* _THE PROBLEM_:
Pull every line containing "structures" from the entries.
RECORDS PROVIDED Start Marker
Relaxed structures from a DFT study of an O vacancy near the interface of amorphous HfO2 on amorphous In2O3

They can include metastable forms and reference structures, such as a clean host or a free molecule. Learned potentials proposed many of the starting structures, and made any amorphous part.

A reaction's end (H2Hf40In52O157, charge +2), relaxed in r2SCAN:
251
Lattice="11 0 0 0 11 0 0 0 26.2338" pbc="T T T"
Hf 7.698 8.181 0.204
Hf 5.585 5.491 0.299
O 9.502 7.204 0.277
O 5.808 9.509 0.261
O 10.932 4.597 0.41
In 1.782 5.691 0.523
O 3.88 6.442 0.519
In 9.796 0.261 0.643
O 1.033 0.862 0.567
O 7.69 0.921 0.747
O 2.677 3.695 0.982
O 2.753 9.697 1.118
In 4.281 8.304 1.346
In 5.689 0.373 1.395
In 0.717 2.923 1.396
O 3.744 1.3 1.593
O 6.476 7.215 1.606
O 8.646 9.407 1.642
O 9.866 2.014 1.914
In 10.72 8.35 1.862
In 7.883 2.89 2.022
O 1.49 7.23 2.036
O 5.584 4.617 2.078
In 2.092 0.172 2.453
O 6.074 2.034 2.659
In 4.186 3.092 2.671
O 0.956 4.728 2.879
O 8.175 4.712 3.147
O 0.185 10.182 3.053
O 5.589 10.202 3.237
O 1.307 1.956 3.293
In 7.469 9.253 3.299
In 6.313 6.053 3.429
O 4.288 7.481 3.357
In 10.119 5.376 3.547
In 2.369 6.442 3.715
O 9.993 7.478 3.687
In 10.249 1.478 3.955
O 8.22 2.018 4.085
O 3.498 4.535 4.121
O 7.098 7.65 4.458
O 2.659 10.586 4.503
In 6.315 0.971 4.593
O 4.314 2.024 4.645
In 1.599 3.594 4.607
In 4.232 9.071 4.799
O 10.416 3.476 4.878
O 7.893 10.462 4.933
In 0.771 9.592 5.011
O 2.242 8.062 5.192
In 8.127 3.745 5.288
O 6.323 5.085 5.374
O 1.309 5.611 5.482
In 8.895 7.579 5.56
RECORDS PROVIDED End Marker
* _EXERCISE ANSWER_:
Relaxed structures from a DFT study of an O vacancy near the interface of amorphous HfO2 on amorphous In2O3
They can include metastable forms and reference structures, such as a clean host or a free molecule. Learned potentials proposed many of the starting structures, and made any amorphous part.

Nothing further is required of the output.